[Exercise] All lines of the entries with "field" in them must be listed.

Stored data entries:

• • • •

Simulation summary

Mg2Zn2S3Se (P3m1), (11-20) surface, 3.9 Å film
functional: r2SCAN+SOC
remark: doubtful: it includes the strain energy of another functional's geometry
E_surf: 0.46 J m-2

rock-salt TiN (Fm-3m), (110) surface, 7.5 Å film
functional: DFT (PBE)
E_surf: 2.69 J m-2

wolframite-type MgWO4 (P2/c), (010) surface, 17.3 Å film
functional: DFT (PBE)
E_surf: 0.45 J m-2

CsCl-type SrCd, (110) facet, slab thickness = 14.0 Å
functional: r2SCAN meta-GGA
E_surf: 0.56 J m-2

silver (Ag), (111) facet, slab thickness = 9.6 Å
functional: DFT (PBEsol)
remark: doubtful: it includes the strain energy of another functional's geometry
E_surf: 1.01 J m-2
experiment: Ag (Fm-3m): mean surface energy = 1.14 J/m² (crystal-vapor)

ordered RuGe0.5Si0.5 (#4), (001) facet, slab thickness = 9.6 Å
functional: DFT (PBE)
E_surf: 2.09 J m-2

A-lanthanum oxide, (0001) facet, slab thickness = 12.1 Å
functional: DFT-LDA
E_surf: 0.96 J m-2

corundum V2O3 (R-3c), (0001) surface, 4.7 Å film
functional: DFT (PBEsol)
E_surf: 1.88 J m-2

Co2NiSi6 (Immm), (100) surface, 3.8 Å film
functional: PET-OMAD-S (machine-learned potential)
E_surf: 1.80 J m-2

ordered Mg0.25Cd0.25Zn0.5S (#156), (11-20) facet, slab thickness = 9.8 Å
functional: PBE+D3(BJ)
remark: doubtful: it includes the strain energy of another functional's geometry
E_surf: 0.68 J m-2

PbSnSSe (#160), (11-20) facet, slab thickness = 6.3 Å
functional: DFT (PBE)
remark: doubtful: it includes the strain energy of another functional's geometry
E_surf: 0.37 J m-2

beta-cobalt, (001) facet, slab thickness = 8.7 Å
functional: RPBE
remark: doubtful: it includes the strain energy of another functional's geometry
E_surf: 2.18 J m-2
experiment: Co (Fm-3m): mean surface energy = 2.282 J/m² (high temperature, near melting point)

h-BN-type magnesium oxide, (10-10) facet, slab thickness = 15.2 Å
functional: rigid-ion Morse (force field)
E_surf: 1.08 J m-2
experiment: MgO (Fm-3m): mean surface energy = 1 J/m² (298 K, in vacuum or inert gas)

PtCu (#166), (10-11) facet, slab thickness = 6.9 Å
functional: SevenNet-0 (machine-learned potential)
E_surf: 1.60 J m-2

TiWCP (R3m), (11-20) surface, 6.3 Å film
functional: PET-OMat-S (machine-learned potential)
E_surf: 1.90 J m-2

Ga2AlAs3 (#44), (010) facet, slab thickness = 6.0 Å
functional: DFT (PBEsol)
E_surf: 0.72 J m-2

Hf4C3N (#166), (11-20) facet, slab thickness = 6.5 Å
functional: DFT (PBE)
remark: doubtful: it includes the strain energy of another functional's geometry
E_surf: 3.47 J m-2

TaRe2 (I4/mmm), (110) surface, 6.7 Å film
functional: DFT (PBEsol)
E_surf: 3.03 J m-2

2H-indium arsenide, (10-10) facet, slab thickness = 7.4 Å
functional: RPBE
remark: doubtful: it includes the strain energy of another functional's geometry
E_surf: 0.32 J m-2
experiment: InAs (F-43m): surface energy = 0.43 J/m² (single crystal, (110) face, indentation)

NiAs-type ZrTe (P63/mmc), (11-20) surface, 5.6 Å film
functional: PET-OMAD-S (machine-learned potential)
E_surf: 0.97 J m-2

LiAlS2 (P3m1), (11-20) surface, 9.4 Å film
functional: PET-OMat-S (machine-learned potential)
E_surf: 0.27 J m-2

Zn5S3Se2 (R3m), (11-20) surface, 5.8 Å film
functional: DFT (PBEsol)
E_surf: 0.47 J m-2

TaCu (R-3m), (10-10) surface, 4.8 Å film
functional: EAM (force field)
E_surf: 2.01 J m-2

RuCuAl4 (#97), (100) facet, slab thickness = 8.9 Å
functional: rev-vdW-DF2
remark: doubtful: it includes the strain energy of another functional's geometry
E_surf: 1.76 J m-2

rock-salt MgS (Fm-3m), (001) surface, 12.9 Å film
functional: DFT (PBEsol)
E_surf: 0.50 J m-2

NiMoP2 (#194), (10-10) facet, slab thickness = 14.5 Å
functional: optB88-vdW
remark: doubtful: it includes the strain energy of another functional's geometry
E_surf: 1.90 J m-2

MnCoB4 (#25), (110) facet, slab thickness = 4.7 Å
functional: DFT-LDA
remark: doubtful: it includes the strain energy of another functional's geometry
E_surf: 2.82 J m-2

ZrRuN2 (#166), (11-20) facet, slab thickness = 6.6 Å
functional: DFT (PBE)
E_surf: 2.55 J m-2

ZrTiN (#31), (100) facet, slab thickness = 4.7 Å
functional: DFT (PBEsol)
remark: doubtful: it includes the strain energy of another functional's geometry
E_surf: 2.52 J m-2

RuNi (#123), (110) facet, slab thickness = 16.5 Å
functional: DFT (PBEsol)
remark: doubtful: it includes the strain energy of another functional's geometry
E_surf: 2.93 J m-2

PtPdSi2 (#31), (100) facet, slab thickness = 3.6 Å
functional: DFT (PBEsol)
remark: doubtful: it includes the strain energy of another functional's geometry
E_surf: 1.42 J m-2

NbMoCN (#156), (11-20) facet, slab thickness = 8.8 Å
functional: r2SCAN meta-GGA
remark: doubtful: it includes the strain energy of another functional's geometry
E_surf: 2.47 J m-2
Calculated properties

We ran rev-vdW-DF2 on NH_ads → H_ads + N_ads on the (111) surface of iridium and found that its length of the breaking N-H bond in the transition state is 1.41 Å, its abs(ν_imag) at the TS, rigid slab is 1204 1/cm, its Q_ads^TS (Bader, net) is -0.58 e and its ZPE correction to Ea,fwd is -0.17 eV. We ran r2SCAN on r2SCAN+rVV10 geometries on a surface Zr atom (bonded to 6 O, and to O of the adsorbate; 1.5 Å below the adsorbate-free surface's top heavy atom) beside the adsorbed product of the step O-Zr(NEtMe)3* + H2O → O-Zr(NEtMe)2(OH)* + HNEtMe (earlier: Zr(NEtMe)4 binds at O-H and loses NEtMe as HNEtMe) on hydroxylated monoclinic ZrO2(-111), with 4.5 bridging OH per nm² (coverage 0.75 per nm²) (remark: the product may have lower forms) and found that its Bader charge on Zr in the ground state is 2.67 e and its Bader charge on Zr in the core-hole state, including the charge of the hole is 2.73 e. We ran RPBE//rev-vdW-DF2 on a layer of adsorbed CHC on Si-terminated HfSi(210) (lattice parameters b < c < a) (1.07 nm² cell) (remark: not checked against measurements) and found that its mean reaction energy per adsorbate for forming the adlayer from CH4(g) and H2(g), at 6.5 nm⁻² is 3.92 eV, its mean reaction energy per adsorbate for forming the adlayer from CH4(g) and H2(g), at 7.5 nm⁻² is 4.03 eV and its mean reaction energy per adsorbate for forming the adlayer from CH4(g) and H2(g), at 8.4 nm⁻² is 4.18 eV. When the (32-52) twin boundary in hcp Zr is calculated with DFT-r2SCAN (remark: not checked against measurements), the ideal work of cleavage of the bulk crystal on the GB planes is 3.64 J m-2. We ran r2SCAN-D4//ωB97X-D3(BJ) on the CH⁻ + H dissociation channel of electron attachment to an isolated CH2 molecule (remark: not checked against measurements) and found that its reaction threshold energy from thermochemistry at 0 K is 3.16 eV. We ran ωB97M(2)//PBE0-D3(BJ) on the gas-phase reaction Pt(CO)3(CNMe) → Pt(CO)2(CNMe) + CO (CNMe: methyl isocyanide) (remark: not checked against measurements) and found that its bond dissociation enthalpy at 298 K is 58.5 kJ/mol. We ran r2SCAN on r2SCAN+rVV10 geometries on the reaction Si-O + H2 → Si-H + H-O of one molecule with one Si-O bond in amorphous HfSiO4 (at one 1.61 Å bond picked as typical, with the attacked Si bonded to 4 O, and the leaving O to 2 Si at an angle of 136° to the bond) (remark: not checked against measurements; a learned potential made the glass; the search is unsure in glasses with a metal) and found that its pre-reaction complex (PRC) formation energy from the free gas molecule and the empty glass host is 0.07 eV. We ran HSE06 + a hydrogenic model with r2SCAN's band mass on Na on Pb's site in tetragonal PbTiO3 (space group P4mm) (remark: the host's gap is unsure; not checked against measurements) and found that its acceptor ionization energy (0/1-) is 0.00 eV and its (0/1-) thermodynamic transition level below the conduction band edge is 3.15 eV. When the gas-phase electron-impact dissociative ionization SiH2(NH2)2 + e⁻ → NH2⁺ + SiH2(NH2) + 2e⁻ is calculated with ωB97M-V//ωB97X-D3(BJ) (remark: not checked against measurements), the reaction threshold energy from thermochemistry at 0 K is 15.71 eV. We ran LC-ωPBE-D3(BJ)/SMD//B3LYP-D4 on the cleavage of the Si–O bond in Si(OH)3-OH by aqueous HF2⁻ (1 further explicit water, etchant at 1 mol/L, associative path) (remark: this method missed its lab check; with so few waters the separated reactants lie too high, so the etchant seems too reactive) and found that its Gibbs free energy of association of the separated reactants into the reactant complex at 25 °C is 12.4 kJ/mol, its Gibbs energy of activation Δ‡G for TS1 measured from the isolated reactants (formation of the Si-F bond, 25 °C) is 44.0 kJ/mol, its ΔG(separated reactants → intermediate adduct) at 25 °C is 29.0 kJ/mol, its Gibbs free energy ΔG at 25 °C of the second transition state, in which the Si–O bond breaks and H is transferred, referenced to infinitely separated reactants is 33.6 kJ/mol and its product-complex free energy at 25 °C, referenced to the free reactants is 6.5 kJ/mol. When tungsten on the hafnium site (W_Hf) in monoclinic HfO2 (space group P21/c, monoclinic) (charge -1, spin 3/2, about C1 symmetry, nucleus: W with 7 O at 2.03 to 2.72 Å, part of the defect and with the most spin) is calculated with DFT-HSE06 (remark: transition-metal guests' couplings missed their lab check; much of the isotropic part may be the PAW potential's error; the PAW potential made test molecules' isotropic parts too large; the orbital term is left out, and may be large; the isotropic part lacks core polarization; in a test radical the isotropic part was over 25% off the all-electron value), the ¹⁸³W isotropic hyperfine coupling constant is -171 MHz. When a surface Cu atom (bonded to 9 Cu, and to O of the adsorbate; level with the adsorbate-free surface's top heavy atom) beside reacted MoOCl4 (split into Cl3MoO (on Cu) and Cl (on Cu)) on clean Cu(111) (coverage 1.14 per nm²) is calculated with r2SCAN ΔSCF on r2SCAN+rVV10 geometries (remark: its lab check passed, but had no case like this; other products may be lower), the Cu 2p3/2 binding energy (referenced to the Fermi level, calibrated to one measured line) is 932.65 eV, the Cu 2p3/2 chemical shift referenced to the substrate's own Cu 2p3/2 line is -0.15 eV, the Cu 2p3/2 CLS in the initial-state approximation, relative to the substrate peak is -0.12 eV and the screening component of the substrate-referenced copper 2p3/2 binding-energy shift is -0.03 eV. When the metathesis reaction WOCl4 + Al(C2H5)3 → WO(C2H5)Cl3 + Al(C2H5)2Cl in the gas phase is calculated with transition-state theory with Eckart tunneling on ωB97M-V//ωB97X-D3(BJ) (remark: not checked against measurements; overstated, as the saddle lies below the reactants), the log10 of the per-collision reaction probability at 100 °C in the high-pressure limit is -3.6, the log10 of the per-collision reaction probability at 200 °C in the high-pressure limit is -4.2, the log10 of the per-collision reaction probability at 300 °C in the high-pressure limit is -4.6 and the log10 of the per-collision reaction probability at 400 °C in the high-pressure limit is -4.9. We ran ωB97M-V//PBE0-D3(BJ) on the gas-phase reaction Si(nBu)(OMe)3 → Si(OMe)3 + nBu and found that its bond dissociation enthalpy at 298 K is 400.4 kJ/mol, its reaction free energy at 298 K and 1 bar is 340 kJ/mol, its reaction free energy at 500 K and 1 bar is 297 kJ/mol and its reaction free energy at 700 K and 1 bar is 254 kJ/mol. We ran r2SCAN with semicore states on an O atom (bonded to 1 In and 2 Ga at 1.85 to 2.09 Å) (the lower in coupling of 2 such) in amorphous oxide of In and Ga in the atomic ratio 1:1 (defect-free, quenched sample 4) (remark: such values missed their lab check; a learned potential made the glass) and found that its C_Q (e²qQ/h) of ¹⁷O is 4.88 MHz. We ran RPBE on ruthenium on the titanium site (Ru_Ti) in C54-TiSi2 (remark: not checked against measurements) and found that its P_min, lowest principal value of the elastic dipole tensor Pij (P > 0 for expansion) is -5.8 eV, its middle principal value of the elastic dipole tensor Pij (positive = expands the crystal) is -5.0 eV and its highest principal component of the elastic dipole tensor, P_max (positive for expansion of the host) is -3.8 eV.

• • • •

[The completed task]
functional: rigid-ion Morse (force field)
functional: EAM (force field)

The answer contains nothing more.